▸ **What the exercise asks**
Only the lines below from the one containing "spin-orbit coupling, 11.6" to the one containing "spin-orbit coupling, 25.6" should be repeated, both included and unchanged.

*** Begin section ***

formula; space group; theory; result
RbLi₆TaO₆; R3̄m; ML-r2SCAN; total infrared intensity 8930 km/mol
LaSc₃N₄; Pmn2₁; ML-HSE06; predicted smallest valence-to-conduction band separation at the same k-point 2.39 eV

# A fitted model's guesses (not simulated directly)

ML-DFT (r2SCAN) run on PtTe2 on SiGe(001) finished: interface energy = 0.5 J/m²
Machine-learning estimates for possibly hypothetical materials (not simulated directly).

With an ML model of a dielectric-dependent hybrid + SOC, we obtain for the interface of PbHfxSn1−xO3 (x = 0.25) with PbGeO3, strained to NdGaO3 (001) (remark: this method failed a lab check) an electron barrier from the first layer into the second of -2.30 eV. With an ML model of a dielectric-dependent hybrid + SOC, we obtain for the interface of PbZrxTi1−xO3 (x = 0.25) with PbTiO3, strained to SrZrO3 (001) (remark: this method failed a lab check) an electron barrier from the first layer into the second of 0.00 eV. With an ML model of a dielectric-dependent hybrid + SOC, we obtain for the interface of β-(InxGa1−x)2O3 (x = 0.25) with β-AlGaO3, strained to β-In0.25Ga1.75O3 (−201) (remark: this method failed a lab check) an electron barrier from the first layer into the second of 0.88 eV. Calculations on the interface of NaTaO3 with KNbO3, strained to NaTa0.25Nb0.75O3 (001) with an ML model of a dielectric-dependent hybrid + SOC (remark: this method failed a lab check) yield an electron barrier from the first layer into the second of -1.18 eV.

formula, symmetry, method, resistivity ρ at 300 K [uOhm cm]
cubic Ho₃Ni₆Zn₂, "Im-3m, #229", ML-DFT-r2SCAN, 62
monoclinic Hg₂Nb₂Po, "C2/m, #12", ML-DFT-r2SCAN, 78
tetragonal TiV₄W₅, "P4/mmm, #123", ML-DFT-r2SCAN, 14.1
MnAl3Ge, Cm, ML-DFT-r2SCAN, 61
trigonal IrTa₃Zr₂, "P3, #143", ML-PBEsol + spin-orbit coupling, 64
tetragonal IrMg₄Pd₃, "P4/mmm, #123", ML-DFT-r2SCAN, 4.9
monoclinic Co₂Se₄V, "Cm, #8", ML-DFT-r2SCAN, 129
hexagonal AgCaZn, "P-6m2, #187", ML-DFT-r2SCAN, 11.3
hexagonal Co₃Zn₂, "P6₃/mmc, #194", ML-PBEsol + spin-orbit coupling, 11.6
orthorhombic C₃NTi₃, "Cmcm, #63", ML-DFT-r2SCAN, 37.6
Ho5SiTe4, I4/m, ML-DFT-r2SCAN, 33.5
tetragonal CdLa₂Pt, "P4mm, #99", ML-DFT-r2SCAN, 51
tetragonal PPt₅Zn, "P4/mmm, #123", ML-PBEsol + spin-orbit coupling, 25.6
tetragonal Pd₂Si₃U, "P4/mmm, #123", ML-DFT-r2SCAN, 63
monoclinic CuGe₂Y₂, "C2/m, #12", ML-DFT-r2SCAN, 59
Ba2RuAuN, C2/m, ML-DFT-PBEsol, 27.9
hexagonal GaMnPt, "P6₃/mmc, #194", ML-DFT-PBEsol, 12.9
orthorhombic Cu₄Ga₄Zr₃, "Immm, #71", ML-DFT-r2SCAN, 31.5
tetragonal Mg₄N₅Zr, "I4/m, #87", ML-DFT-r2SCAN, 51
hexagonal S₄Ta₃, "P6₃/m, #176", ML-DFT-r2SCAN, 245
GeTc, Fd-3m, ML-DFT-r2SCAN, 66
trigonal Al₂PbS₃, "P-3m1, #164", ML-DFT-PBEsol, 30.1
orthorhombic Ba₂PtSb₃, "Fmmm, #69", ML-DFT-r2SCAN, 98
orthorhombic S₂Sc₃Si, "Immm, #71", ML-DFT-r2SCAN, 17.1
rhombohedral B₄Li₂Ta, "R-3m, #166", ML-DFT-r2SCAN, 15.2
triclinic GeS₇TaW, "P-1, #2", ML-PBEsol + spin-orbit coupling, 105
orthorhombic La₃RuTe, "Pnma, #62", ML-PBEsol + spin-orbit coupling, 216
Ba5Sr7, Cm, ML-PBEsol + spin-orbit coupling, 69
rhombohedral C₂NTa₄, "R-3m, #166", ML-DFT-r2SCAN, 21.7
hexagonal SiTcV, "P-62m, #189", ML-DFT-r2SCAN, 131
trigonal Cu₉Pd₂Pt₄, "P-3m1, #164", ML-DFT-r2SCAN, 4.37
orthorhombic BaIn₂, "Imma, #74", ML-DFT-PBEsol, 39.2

*** End section ***

▸ **Task solution**
hexagonal Co₃Zn₂, "P6₃/mmc, #194", ML-PBEsol + spin-orbit coupling, 11.6
orthorhombic C₃NTi₃, "Cmcm, #63", ML-DFT-r2SCAN, 37.6
Ho5SiTe4, I4/m, ML-DFT-r2SCAN, 33.5
tetragonal CdLa₂Pt, "P4mm, #99", ML-DFT-r2SCAN, 51
tetragonal PPt₅Zn, "P4/mmm, #123", ML-PBEsol + spin-orbit coupling, 25.6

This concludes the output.